• WORK TASK: Copy out the lines of the records below, and only those lines, from the one with "In 0 0 16.556" through the one with "S -6.827 7.225 28.443", exactly as they appear.

• • • • •

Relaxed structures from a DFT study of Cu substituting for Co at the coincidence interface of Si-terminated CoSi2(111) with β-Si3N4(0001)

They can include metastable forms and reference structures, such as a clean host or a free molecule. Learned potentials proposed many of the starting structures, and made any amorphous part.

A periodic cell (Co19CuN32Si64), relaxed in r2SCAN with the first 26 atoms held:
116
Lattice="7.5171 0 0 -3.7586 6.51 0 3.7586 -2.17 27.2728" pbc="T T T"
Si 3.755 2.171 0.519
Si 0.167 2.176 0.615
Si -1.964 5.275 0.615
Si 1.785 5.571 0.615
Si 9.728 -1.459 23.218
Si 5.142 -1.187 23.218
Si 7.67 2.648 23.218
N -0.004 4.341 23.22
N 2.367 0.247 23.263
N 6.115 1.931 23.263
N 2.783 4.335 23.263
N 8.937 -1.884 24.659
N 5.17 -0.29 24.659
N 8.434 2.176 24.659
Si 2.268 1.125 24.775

• • • • •

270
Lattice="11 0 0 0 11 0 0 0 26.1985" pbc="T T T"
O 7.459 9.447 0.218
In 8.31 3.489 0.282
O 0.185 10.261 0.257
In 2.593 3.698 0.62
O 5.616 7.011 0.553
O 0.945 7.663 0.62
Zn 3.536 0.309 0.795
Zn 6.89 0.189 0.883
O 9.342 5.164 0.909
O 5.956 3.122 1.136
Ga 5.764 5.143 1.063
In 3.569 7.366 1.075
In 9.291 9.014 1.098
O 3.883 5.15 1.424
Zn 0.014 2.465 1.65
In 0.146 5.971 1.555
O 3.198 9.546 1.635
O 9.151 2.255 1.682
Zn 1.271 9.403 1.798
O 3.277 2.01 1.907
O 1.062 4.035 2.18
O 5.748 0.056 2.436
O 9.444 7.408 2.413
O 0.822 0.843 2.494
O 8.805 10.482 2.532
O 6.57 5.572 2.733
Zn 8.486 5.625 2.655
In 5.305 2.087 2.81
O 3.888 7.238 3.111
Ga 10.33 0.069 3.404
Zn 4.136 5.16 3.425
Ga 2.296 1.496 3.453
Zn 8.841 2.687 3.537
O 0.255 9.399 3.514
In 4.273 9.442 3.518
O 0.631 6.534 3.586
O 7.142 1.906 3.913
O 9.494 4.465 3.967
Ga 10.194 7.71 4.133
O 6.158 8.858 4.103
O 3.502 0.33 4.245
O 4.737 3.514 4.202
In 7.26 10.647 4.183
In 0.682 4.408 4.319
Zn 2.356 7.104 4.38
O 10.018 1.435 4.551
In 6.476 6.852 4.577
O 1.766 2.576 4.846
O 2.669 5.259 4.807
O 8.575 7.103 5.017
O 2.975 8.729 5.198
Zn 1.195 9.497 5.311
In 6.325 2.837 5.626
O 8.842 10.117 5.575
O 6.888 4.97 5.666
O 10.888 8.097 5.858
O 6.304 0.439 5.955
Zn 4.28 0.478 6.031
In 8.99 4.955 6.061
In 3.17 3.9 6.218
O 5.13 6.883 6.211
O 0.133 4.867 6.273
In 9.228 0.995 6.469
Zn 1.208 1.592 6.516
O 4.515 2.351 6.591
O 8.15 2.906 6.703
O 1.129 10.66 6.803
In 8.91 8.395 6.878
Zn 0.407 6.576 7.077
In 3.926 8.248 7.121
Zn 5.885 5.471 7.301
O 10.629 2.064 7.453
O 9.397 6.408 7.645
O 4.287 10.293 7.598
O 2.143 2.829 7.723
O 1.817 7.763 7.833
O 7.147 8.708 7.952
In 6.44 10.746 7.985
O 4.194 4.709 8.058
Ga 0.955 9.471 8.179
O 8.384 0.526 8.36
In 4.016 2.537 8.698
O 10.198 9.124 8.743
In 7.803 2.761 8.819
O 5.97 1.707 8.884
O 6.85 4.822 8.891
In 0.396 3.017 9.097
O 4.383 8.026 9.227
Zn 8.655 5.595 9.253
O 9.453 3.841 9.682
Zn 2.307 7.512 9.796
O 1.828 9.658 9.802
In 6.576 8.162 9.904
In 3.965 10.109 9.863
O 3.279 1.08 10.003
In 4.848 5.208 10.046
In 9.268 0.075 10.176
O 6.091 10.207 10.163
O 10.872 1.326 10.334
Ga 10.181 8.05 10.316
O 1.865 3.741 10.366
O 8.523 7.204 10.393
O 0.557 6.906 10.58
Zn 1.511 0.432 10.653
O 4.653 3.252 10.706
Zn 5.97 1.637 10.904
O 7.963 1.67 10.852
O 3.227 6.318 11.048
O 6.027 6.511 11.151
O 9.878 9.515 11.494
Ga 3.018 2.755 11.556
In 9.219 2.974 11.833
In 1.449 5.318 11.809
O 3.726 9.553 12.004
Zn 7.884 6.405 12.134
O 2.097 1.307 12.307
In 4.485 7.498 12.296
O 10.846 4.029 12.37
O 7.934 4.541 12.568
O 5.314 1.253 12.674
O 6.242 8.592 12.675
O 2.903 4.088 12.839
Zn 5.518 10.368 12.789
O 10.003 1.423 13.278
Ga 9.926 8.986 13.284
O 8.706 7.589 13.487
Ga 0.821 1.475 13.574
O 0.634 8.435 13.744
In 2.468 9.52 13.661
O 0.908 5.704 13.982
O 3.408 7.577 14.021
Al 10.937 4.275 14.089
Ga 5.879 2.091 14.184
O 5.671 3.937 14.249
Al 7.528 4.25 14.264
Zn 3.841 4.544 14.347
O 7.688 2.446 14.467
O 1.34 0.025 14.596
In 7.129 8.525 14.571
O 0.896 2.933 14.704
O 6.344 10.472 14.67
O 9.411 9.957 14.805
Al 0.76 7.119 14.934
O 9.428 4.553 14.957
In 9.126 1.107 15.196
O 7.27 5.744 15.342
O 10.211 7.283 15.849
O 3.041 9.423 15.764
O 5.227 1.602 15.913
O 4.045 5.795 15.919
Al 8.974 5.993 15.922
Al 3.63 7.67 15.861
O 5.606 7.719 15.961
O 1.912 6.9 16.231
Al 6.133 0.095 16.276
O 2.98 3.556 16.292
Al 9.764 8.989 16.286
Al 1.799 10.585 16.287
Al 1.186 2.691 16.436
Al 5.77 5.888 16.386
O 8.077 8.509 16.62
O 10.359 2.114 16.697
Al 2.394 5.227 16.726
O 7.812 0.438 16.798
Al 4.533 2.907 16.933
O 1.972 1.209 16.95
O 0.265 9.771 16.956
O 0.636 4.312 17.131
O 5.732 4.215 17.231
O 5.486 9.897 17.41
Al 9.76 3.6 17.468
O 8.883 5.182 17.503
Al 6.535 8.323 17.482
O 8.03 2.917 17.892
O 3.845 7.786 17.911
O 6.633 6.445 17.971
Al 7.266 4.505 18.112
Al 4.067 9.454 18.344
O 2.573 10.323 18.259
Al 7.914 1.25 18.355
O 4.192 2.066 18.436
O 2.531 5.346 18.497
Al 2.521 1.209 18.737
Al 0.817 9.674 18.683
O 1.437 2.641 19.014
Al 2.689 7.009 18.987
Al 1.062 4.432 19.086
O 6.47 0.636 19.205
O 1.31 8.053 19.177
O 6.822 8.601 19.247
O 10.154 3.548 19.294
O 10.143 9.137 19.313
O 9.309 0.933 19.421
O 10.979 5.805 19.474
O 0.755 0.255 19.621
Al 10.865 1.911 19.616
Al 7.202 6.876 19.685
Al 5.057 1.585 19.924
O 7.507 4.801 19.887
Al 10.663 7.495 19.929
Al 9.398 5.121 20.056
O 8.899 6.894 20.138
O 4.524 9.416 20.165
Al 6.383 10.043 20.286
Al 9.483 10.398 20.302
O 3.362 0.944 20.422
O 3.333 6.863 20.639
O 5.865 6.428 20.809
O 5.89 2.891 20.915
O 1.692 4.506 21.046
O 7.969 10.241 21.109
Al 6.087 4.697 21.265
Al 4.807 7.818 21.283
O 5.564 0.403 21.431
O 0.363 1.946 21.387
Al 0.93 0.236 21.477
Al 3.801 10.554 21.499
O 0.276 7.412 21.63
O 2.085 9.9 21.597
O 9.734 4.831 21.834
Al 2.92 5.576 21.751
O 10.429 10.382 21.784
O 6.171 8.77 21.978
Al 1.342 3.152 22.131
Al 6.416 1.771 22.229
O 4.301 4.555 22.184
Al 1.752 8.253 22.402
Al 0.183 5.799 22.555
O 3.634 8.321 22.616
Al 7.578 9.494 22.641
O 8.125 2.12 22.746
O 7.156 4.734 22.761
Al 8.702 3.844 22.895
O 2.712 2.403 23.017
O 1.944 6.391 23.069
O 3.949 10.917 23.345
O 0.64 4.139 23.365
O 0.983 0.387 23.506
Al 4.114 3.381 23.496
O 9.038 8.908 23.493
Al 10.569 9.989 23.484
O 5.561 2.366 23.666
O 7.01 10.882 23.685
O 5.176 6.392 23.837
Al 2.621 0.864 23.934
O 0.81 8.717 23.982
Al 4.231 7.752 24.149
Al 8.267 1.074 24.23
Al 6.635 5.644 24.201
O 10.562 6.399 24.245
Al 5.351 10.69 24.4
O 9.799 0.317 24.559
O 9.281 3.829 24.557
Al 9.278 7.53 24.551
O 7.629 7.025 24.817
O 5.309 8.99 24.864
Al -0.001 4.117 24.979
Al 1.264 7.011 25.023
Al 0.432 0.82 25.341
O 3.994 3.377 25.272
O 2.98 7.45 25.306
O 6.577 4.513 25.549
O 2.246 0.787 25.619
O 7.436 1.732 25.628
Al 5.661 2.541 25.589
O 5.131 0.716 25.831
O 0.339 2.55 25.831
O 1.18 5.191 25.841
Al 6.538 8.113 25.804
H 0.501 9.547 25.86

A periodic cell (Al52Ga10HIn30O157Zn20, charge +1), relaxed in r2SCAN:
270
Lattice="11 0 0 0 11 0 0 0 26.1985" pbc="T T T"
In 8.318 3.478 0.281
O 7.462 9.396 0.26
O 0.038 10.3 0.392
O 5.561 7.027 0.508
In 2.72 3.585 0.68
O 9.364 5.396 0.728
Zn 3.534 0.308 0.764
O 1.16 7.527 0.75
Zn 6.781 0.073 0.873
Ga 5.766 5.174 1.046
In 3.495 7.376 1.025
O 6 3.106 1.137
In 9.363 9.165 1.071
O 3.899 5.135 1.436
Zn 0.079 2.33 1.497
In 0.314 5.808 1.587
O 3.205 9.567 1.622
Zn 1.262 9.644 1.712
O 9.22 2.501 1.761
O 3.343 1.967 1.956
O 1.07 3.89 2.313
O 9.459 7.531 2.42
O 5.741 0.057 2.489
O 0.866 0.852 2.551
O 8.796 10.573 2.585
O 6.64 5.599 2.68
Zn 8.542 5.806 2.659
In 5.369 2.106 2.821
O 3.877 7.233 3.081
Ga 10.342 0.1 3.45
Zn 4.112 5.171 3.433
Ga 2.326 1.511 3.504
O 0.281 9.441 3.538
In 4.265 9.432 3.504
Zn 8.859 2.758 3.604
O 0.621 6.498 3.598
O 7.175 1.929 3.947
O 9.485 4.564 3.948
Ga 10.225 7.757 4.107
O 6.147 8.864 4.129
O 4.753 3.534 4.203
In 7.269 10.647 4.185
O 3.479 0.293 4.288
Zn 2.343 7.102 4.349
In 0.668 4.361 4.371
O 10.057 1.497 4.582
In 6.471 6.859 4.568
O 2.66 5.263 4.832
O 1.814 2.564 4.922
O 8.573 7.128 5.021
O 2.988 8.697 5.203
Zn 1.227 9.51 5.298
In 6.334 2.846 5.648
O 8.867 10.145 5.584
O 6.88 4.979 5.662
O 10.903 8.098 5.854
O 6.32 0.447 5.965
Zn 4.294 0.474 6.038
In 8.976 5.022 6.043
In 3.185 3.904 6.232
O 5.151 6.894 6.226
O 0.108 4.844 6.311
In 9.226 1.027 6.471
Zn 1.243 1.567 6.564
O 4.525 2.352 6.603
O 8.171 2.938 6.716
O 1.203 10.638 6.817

• • • • •

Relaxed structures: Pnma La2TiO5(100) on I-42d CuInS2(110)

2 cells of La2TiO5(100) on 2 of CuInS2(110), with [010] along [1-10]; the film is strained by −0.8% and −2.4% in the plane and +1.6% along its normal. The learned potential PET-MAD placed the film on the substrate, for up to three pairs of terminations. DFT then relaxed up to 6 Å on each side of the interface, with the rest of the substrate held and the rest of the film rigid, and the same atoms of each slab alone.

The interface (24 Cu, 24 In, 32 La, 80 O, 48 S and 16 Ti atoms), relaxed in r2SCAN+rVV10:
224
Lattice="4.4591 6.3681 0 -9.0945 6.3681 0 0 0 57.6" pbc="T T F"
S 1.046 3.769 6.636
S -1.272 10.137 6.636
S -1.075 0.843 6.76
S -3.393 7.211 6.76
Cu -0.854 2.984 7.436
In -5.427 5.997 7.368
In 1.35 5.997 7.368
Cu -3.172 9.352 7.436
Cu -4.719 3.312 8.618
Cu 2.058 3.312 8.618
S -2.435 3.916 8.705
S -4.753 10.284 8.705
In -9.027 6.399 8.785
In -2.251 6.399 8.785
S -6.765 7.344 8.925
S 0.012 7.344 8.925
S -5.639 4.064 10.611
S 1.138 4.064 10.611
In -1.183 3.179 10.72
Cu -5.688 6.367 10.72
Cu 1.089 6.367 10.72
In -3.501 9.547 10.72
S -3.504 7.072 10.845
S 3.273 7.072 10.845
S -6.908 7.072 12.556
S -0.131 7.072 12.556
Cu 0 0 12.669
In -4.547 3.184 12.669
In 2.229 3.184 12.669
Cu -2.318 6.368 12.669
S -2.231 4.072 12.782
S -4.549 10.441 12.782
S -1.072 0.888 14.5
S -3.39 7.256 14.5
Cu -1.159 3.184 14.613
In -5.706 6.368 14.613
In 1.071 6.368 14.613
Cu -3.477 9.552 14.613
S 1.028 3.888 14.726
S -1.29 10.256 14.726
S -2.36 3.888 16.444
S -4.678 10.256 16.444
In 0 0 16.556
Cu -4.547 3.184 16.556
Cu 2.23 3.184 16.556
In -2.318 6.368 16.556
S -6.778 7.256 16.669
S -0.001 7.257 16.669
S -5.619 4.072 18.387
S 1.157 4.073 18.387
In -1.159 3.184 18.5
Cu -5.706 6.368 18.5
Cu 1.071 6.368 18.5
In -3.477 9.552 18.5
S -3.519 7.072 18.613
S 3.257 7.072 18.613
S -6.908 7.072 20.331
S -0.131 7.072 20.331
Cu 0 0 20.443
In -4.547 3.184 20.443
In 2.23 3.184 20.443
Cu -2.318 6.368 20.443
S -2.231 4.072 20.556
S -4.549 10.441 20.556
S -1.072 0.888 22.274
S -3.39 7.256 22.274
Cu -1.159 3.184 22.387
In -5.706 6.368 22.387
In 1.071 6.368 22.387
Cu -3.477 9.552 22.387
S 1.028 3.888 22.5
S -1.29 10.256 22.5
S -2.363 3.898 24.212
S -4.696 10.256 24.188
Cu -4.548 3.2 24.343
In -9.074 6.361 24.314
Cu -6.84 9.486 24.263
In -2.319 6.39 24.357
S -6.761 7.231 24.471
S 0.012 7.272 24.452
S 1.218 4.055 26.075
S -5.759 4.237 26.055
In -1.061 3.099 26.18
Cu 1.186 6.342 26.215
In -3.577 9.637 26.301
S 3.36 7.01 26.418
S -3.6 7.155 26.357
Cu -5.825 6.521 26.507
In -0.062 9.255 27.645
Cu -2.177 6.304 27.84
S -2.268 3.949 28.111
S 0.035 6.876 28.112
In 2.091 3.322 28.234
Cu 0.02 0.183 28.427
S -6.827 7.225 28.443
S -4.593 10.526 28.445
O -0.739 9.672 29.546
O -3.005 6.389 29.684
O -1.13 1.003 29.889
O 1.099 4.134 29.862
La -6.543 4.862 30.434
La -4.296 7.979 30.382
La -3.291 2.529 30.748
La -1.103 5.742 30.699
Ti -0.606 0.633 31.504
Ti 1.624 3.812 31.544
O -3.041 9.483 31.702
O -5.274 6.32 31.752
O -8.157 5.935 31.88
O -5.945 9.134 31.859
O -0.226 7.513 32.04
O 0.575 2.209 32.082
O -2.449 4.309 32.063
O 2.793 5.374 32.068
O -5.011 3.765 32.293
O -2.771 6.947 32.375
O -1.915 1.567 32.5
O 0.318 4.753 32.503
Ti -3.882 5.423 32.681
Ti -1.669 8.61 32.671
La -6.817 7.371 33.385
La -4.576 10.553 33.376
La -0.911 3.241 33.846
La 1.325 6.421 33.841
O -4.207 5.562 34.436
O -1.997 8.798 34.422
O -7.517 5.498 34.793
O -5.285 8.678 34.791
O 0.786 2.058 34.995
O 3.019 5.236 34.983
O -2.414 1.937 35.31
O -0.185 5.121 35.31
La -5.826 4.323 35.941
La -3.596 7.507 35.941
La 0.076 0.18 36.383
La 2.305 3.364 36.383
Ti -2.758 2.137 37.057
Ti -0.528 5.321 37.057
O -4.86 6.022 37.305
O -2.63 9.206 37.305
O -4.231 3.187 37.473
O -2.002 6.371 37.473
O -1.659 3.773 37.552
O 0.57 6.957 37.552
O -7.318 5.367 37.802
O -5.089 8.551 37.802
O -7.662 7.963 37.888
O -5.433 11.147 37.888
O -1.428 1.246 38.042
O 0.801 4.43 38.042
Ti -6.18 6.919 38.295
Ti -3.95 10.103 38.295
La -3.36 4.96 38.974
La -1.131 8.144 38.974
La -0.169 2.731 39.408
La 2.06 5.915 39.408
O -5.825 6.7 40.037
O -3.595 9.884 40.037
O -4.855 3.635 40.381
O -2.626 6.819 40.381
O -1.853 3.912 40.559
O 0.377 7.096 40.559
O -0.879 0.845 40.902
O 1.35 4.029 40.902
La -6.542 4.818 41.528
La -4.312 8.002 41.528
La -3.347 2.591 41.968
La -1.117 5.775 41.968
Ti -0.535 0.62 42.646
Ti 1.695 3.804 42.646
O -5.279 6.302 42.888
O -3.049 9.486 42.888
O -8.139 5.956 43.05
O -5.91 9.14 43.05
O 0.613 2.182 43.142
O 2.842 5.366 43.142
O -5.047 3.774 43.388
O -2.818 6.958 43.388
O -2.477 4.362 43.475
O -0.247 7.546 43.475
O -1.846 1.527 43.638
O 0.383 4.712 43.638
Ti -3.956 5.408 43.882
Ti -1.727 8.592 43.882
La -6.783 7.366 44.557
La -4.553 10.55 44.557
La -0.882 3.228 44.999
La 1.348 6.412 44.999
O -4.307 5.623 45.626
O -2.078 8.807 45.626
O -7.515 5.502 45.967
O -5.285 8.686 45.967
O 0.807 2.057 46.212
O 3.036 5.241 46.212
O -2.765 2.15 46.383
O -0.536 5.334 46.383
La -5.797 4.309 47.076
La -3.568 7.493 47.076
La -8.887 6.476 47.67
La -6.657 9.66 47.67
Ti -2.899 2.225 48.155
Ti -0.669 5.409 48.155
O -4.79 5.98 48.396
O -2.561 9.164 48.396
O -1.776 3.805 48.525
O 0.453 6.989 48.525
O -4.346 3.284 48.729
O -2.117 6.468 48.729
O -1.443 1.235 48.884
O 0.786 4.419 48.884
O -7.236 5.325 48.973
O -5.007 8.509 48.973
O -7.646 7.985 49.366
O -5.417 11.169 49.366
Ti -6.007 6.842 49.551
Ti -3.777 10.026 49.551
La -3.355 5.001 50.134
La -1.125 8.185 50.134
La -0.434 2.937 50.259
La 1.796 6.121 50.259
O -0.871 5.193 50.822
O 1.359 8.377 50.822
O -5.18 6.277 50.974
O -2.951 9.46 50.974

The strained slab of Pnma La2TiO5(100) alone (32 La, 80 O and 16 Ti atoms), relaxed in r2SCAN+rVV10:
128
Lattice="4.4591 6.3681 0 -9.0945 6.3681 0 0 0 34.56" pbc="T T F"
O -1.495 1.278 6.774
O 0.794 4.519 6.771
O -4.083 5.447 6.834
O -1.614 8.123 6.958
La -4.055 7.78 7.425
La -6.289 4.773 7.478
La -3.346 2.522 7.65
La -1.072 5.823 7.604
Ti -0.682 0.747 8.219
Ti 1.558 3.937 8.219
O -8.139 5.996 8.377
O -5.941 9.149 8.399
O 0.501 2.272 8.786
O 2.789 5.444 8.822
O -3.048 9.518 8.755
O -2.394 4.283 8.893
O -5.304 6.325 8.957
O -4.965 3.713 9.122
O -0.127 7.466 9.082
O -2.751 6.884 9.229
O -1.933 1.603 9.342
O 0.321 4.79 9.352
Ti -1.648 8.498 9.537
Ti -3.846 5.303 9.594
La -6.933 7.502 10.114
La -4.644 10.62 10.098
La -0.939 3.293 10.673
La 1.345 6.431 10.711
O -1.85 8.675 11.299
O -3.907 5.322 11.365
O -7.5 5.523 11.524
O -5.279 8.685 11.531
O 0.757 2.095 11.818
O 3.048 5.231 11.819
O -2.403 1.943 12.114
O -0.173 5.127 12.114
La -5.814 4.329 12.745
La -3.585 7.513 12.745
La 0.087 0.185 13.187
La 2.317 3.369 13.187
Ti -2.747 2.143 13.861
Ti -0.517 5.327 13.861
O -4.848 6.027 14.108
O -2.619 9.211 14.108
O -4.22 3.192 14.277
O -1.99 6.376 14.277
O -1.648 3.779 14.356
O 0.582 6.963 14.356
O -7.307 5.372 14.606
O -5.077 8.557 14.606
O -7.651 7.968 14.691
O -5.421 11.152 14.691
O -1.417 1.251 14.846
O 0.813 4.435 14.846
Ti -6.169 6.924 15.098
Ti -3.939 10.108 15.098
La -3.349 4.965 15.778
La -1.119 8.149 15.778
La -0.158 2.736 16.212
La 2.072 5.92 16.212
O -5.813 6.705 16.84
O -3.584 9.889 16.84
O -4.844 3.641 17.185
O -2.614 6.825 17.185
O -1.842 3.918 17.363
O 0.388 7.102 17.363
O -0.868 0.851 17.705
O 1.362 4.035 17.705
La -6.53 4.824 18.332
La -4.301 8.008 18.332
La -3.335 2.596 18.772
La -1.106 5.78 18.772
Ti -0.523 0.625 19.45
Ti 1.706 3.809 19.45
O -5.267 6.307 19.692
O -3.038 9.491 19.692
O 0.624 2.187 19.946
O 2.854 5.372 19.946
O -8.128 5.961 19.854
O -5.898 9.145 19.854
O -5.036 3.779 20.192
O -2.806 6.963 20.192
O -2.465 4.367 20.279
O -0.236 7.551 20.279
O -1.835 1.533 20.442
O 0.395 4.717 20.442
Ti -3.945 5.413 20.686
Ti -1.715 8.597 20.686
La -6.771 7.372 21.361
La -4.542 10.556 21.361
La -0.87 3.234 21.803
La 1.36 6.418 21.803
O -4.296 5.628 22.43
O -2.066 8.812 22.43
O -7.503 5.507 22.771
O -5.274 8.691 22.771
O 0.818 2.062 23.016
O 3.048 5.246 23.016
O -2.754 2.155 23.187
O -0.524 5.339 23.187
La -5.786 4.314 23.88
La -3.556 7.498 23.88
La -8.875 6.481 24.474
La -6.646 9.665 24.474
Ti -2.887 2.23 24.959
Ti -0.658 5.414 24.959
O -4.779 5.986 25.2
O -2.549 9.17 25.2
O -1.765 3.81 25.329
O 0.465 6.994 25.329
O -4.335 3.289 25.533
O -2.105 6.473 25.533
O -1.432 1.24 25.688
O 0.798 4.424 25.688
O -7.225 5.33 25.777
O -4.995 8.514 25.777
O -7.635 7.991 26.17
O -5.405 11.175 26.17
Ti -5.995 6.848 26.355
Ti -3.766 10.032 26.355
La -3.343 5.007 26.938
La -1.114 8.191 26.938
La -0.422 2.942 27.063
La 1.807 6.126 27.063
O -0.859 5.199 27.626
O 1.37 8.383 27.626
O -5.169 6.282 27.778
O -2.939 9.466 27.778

• • • • •

• TASK SOLUTION:
In 0 0 16.556
Cu -4.547 3.184 16.556
Cu 2.23 3.184 16.556
In -2.318 6.368 16.556
S -6.778 7.256 16.669
S -0.001 7.257 16.669
S -5.619 4.072 18.387
S 1.157 4.073 18.387
In -1.159 3.184 18.5
Cu -5.706 6.368 18.5
Cu 1.071 6.368 18.5
In -3.477 9.552 18.5
S -3.519 7.072 18.613
S 3.257 7.072 18.613
S -6.908 7.072 20.331
S -0.131 7.072 20.331
Cu 0 0 20.443
In -4.547 3.184 20.443
In 2.23 3.184 20.443
Cu -2.318 6.368 20.443
S -2.231 4.072 20.556
S -4.549 10.441 20.556
S -1.072 0.888 22.274
S -3.39 7.256 22.274
Cu -1.159 3.184 22.387
In -5.706 6.368 22.387
In 1.071 6.368 22.387
Cu -3.477 9.552 22.387
S 1.028 3.888 22.5
S -1.29 10.256 22.5
S -2.363 3.898 24.212
S -4.696 10.256 24.188
Cu -4.548 3.2 24.343
In -9.074 6.361 24.314
Cu -6.84 9.486 24.263
In -2.319 6.39 24.357
S -6.761 7.231 24.471
S 0.012 7.272 24.452
S 1.218 4.055 26.075
S -5.759 4.237 26.055
In -1.061 3.099 26.18
Cu 1.186 6.342 26.215
In -3.577 9.637 26.301
S 3.36 7.01 26.418
S -3.6 7.155 26.357
Cu -5.825 6.521 26.507
In -0.062 9.255 27.645
Cu -2.177 6.304 27.84
S -2.268 3.949 28.111
S 0.035 6.876 28.112
In 2.091 3.322 28.234
Cu 0.02 0.183 28.427
S -6.827 7.225 28.443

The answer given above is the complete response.